*Action item*. Keep to the lines from the one with "Calculated properties" through the end of the data, and write them out exactly.

Stored items:
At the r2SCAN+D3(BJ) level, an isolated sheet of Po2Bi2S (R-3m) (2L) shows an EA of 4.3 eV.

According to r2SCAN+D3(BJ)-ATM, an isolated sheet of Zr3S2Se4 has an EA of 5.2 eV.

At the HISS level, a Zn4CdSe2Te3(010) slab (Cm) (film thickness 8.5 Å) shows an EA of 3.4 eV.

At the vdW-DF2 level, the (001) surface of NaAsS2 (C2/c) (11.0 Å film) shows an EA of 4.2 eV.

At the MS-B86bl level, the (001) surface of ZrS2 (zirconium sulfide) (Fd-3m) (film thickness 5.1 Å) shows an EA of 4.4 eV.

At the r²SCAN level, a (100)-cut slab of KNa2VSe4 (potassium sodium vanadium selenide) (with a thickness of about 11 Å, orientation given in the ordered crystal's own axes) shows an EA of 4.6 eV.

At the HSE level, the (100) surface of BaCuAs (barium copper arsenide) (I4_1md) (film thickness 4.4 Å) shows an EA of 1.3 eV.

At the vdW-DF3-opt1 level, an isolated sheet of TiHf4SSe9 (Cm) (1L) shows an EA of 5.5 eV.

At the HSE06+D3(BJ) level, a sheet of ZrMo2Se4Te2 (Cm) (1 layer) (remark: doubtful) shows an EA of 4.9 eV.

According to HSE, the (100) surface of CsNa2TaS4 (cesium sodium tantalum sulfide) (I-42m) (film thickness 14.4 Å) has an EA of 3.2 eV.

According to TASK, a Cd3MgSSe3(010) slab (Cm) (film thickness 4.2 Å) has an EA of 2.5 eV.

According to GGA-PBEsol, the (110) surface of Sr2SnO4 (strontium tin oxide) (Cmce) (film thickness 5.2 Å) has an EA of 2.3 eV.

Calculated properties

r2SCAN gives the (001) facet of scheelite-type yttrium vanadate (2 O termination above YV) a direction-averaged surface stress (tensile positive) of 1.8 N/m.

*Response to the task*.
Calculated properties

r2SCAN gives the (001) facet of scheelite-type yttrium vanadate (2 O termination above YV) a direction-averaged surface stress (tensile positive) of 1.8 N/m.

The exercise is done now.